[Aim of the task]:
Search the data for the word "optical". Reproduce every line where it is found.

[Stored data]:

--

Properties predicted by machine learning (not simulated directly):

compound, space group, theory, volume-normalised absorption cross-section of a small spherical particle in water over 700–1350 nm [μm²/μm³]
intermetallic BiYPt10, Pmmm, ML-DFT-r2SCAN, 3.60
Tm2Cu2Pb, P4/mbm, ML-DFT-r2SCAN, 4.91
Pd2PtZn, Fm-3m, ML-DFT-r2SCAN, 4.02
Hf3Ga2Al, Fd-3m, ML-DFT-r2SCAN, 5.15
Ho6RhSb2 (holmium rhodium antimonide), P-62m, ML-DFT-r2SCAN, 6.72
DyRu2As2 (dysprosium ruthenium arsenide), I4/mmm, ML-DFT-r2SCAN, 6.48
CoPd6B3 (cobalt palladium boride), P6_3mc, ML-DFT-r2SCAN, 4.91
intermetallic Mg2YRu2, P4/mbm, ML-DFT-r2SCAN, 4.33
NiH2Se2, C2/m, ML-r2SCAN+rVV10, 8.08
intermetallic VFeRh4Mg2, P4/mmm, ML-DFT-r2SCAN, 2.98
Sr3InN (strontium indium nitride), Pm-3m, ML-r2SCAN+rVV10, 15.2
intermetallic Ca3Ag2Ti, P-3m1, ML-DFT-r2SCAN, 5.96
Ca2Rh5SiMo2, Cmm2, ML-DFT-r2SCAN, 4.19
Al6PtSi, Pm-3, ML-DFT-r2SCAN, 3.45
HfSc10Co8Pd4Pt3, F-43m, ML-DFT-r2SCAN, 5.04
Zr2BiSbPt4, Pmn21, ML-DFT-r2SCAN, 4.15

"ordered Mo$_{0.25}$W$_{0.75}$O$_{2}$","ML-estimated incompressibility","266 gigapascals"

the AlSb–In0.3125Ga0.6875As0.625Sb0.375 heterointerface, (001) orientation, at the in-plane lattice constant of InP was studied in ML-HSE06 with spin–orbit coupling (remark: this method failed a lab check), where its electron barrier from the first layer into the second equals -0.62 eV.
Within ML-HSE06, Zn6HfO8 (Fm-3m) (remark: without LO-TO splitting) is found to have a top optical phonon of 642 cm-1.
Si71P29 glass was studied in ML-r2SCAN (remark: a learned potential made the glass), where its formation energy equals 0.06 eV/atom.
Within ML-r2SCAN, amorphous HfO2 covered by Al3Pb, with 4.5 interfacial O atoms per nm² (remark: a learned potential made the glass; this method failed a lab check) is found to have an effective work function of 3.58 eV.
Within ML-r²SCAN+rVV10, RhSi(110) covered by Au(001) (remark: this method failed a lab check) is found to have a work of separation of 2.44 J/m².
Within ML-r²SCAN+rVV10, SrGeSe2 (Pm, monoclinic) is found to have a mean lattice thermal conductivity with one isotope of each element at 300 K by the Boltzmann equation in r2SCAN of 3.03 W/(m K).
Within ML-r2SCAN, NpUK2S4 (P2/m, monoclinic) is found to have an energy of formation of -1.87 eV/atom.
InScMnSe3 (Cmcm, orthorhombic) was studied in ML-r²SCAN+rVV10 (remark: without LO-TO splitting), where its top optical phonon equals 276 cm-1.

--

[Answer for the task]:
Within ML-HSE06, Zn6HfO8 (Fm-3m) (remark: without LO-TO splitting) is found to have a top optical phonon of 642 cm-1.
InScMnSe3 (Cmcm, orthorhombic) was studied in ML-r²SCAN+rVV10 (remark: without LO-TO splitting), where its top optical phonon equals 276 cm-1.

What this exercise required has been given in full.